Please return all of the data exactly as written.

** EXERCISE DATA **
--------------------------------

First-principles data

1. Co2IrSi6 (Immm): PBE density 6.447 g/cm³, mean distance to the nearest neighbour 2.340 Å, lattice constant a 3.828 Å, lattice constant b 5.606 Å, lattice constant c 11.49 Å, mean distance from the Ir site to its 8 nearest neighbours 2.468 Å
2. TaP (P-6m2): PBEsol volume 15.5 Å³/atom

--------------------------------

** ANSWER BOX **
First-principles data

1. Co2IrSi6 (Immm): PBE density 6.447 g/cm³, mean distance to the nearest neighbour 2.340 Å, lattice constant a 3.828 Å, lattice constant b 5.606 Å, lattice constant c 11.49 Å, mean distance from the Ir site to its 8 nearest neighbours 2.468 Å
2. TaP (P-6m2): PBEsol volume 15.5 Å³/atom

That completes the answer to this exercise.